__PROBLEM REQUIREMENTS__: Of the entries below, restate word for word only the section that runs from the line with "Within DFT (r2SCAN), Cu2B2SeS3" to the line with "Within r2SCAN+rVV10 and r2SCAN, Ba2MgBiSb", counting both ends.

__Records from a collection__:
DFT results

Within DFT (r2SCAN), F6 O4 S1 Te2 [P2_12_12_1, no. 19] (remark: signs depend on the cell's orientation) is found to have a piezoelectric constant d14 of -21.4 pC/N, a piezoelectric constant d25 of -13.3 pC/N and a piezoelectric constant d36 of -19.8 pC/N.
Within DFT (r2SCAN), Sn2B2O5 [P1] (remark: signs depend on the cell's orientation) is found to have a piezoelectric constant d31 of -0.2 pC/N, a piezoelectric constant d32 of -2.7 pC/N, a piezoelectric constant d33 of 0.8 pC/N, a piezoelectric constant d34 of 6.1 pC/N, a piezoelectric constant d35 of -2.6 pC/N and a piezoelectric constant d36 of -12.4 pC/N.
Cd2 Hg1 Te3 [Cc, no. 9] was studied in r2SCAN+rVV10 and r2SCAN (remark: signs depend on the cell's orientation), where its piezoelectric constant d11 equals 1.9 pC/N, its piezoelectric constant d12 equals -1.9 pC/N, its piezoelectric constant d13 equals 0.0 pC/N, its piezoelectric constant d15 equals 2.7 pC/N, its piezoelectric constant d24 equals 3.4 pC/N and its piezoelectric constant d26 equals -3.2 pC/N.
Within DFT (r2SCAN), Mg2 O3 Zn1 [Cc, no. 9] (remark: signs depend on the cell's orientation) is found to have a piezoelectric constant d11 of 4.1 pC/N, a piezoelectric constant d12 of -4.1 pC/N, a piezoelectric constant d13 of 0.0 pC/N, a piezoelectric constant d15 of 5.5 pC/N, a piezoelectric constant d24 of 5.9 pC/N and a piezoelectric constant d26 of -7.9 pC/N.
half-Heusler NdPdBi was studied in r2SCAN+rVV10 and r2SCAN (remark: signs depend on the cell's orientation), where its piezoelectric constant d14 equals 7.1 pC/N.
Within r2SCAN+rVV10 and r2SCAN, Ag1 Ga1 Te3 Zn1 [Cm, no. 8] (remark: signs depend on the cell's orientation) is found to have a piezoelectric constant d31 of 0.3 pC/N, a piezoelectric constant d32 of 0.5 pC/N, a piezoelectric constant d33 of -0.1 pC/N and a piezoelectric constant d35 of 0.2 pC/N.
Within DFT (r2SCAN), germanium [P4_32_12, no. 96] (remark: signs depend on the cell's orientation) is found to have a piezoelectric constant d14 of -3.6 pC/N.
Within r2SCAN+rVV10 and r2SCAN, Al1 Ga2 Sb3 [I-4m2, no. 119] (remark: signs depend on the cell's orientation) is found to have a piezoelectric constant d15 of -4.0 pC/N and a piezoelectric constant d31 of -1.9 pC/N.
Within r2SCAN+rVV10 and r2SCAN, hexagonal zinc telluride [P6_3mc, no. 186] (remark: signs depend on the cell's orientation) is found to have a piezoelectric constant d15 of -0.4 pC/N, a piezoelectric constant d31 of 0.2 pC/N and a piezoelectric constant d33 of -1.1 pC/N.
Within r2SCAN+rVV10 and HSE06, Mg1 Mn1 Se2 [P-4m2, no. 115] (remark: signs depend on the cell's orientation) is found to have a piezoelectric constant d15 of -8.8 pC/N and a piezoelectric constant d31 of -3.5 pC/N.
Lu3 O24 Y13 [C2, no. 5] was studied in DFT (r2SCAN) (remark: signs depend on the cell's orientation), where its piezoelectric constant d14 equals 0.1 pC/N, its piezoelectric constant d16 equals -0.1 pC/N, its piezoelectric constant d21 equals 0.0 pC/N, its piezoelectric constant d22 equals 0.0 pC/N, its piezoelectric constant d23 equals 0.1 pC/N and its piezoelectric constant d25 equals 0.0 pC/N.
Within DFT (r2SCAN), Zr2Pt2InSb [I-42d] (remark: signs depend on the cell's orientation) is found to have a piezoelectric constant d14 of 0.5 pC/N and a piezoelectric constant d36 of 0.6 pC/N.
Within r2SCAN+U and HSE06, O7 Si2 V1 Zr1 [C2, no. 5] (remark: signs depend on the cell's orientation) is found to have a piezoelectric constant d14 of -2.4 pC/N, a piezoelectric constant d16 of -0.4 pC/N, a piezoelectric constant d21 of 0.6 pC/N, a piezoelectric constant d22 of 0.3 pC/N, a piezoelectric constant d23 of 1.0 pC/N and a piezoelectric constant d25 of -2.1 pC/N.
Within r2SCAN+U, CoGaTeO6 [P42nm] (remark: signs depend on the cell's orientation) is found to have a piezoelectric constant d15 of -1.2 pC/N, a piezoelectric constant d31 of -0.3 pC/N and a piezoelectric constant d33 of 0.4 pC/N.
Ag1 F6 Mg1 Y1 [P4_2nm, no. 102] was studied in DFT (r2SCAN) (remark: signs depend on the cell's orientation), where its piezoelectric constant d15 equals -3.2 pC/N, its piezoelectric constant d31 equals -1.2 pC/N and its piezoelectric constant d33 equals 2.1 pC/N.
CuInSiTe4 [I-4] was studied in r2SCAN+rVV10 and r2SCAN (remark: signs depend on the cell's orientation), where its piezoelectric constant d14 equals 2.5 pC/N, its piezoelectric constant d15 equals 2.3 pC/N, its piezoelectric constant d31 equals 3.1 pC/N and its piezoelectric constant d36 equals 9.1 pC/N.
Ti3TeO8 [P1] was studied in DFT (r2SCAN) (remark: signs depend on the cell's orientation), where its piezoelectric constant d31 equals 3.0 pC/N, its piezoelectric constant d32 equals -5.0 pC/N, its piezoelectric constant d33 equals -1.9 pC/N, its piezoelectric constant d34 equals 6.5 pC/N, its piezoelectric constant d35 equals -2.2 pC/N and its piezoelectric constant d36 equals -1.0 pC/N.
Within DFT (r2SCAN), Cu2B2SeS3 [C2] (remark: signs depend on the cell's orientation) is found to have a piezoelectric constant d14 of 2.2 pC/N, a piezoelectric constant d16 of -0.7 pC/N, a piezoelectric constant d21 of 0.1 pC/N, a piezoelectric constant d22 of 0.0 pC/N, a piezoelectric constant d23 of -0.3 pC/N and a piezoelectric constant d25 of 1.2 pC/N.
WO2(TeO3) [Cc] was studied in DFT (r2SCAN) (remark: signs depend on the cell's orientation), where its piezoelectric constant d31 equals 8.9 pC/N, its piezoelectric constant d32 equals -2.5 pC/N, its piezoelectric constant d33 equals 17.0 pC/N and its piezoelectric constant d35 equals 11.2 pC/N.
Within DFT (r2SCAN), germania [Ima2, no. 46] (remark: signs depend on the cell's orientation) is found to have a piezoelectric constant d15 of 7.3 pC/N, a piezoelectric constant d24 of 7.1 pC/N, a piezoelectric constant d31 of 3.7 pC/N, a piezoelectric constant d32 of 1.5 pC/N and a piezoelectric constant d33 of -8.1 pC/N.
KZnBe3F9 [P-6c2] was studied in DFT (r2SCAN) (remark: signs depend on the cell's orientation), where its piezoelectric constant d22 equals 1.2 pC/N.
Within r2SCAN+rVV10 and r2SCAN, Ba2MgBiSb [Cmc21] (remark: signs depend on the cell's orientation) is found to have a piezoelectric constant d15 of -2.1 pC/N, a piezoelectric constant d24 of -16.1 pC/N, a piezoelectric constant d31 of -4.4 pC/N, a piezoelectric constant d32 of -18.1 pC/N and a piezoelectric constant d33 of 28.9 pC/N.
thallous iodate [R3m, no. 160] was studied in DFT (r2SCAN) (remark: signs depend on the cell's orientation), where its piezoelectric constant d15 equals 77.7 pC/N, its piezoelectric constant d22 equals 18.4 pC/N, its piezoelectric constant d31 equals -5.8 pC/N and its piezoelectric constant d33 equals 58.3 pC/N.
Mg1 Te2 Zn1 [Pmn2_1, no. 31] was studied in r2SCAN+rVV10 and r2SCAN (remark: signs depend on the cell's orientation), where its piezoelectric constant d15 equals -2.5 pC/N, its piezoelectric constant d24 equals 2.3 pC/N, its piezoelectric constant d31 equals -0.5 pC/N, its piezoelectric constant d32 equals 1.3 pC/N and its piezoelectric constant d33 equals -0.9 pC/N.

__OUTPUT OF THE EXERCISE__:
Within DFT (r2SCAN), Cu2B2SeS3 [C2] (remark: signs depend on the cell's orientation) is found to have a piezoelectric constant d14 of 2.2 pC/N, a piezoelectric constant d16 of -0.7 pC/N, a piezoelectric constant d21 of 0.1 pC/N, a piezoelectric constant d22 of 0.0 pC/N, a piezoelectric constant d23 of -0.3 pC/N and a piezoelectric constant d25 of 1.2 pC/N.
WO2(TeO3) [Cc] was studied in DFT (r2SCAN) (remark: signs depend on the cell's orientation), where its piezoelectric constant d31 equals 8.9 pC/N, its piezoelectric constant d32 equals -2.5 pC/N, its piezoelectric constant d33 equals 17.0 pC/N and its piezoelectric constant d35 equals 11.2 pC/N.
Within DFT (r2SCAN), germania [Ima2, no. 46] (remark: signs depend on the cell's orientation) is found to have a piezoelectric constant d15 of 7.3 pC/N, a piezoelectric constant d24 of 7.1 pC/N, a piezoelectric constant d31 of 3.7 pC/N, a piezoelectric constant d32 of 1.5 pC/N and a piezoelectric constant d33 of -8.1 pC/N.
KZnBe3F9 [P-6c2] was studied in DFT (r2SCAN) (remark: signs depend on the cell's orientation), where its piezoelectric constant d22 equals 1.2 pC/N.
Within r2SCAN+rVV10 and r2SCAN, Ba2MgBiSb [Cmc21] (remark: signs depend on the cell's orientation) is found to have a piezoelectric constant d15 of -2.1 pC/N, a piezoelectric constant d24 of -16.1 pC/N, a piezoelectric constant d31 of -4.4 pC/N, a piezoelectric constant d32 of -18.1 pC/N and a piezoelectric constant d33 of 28.9 pC/N.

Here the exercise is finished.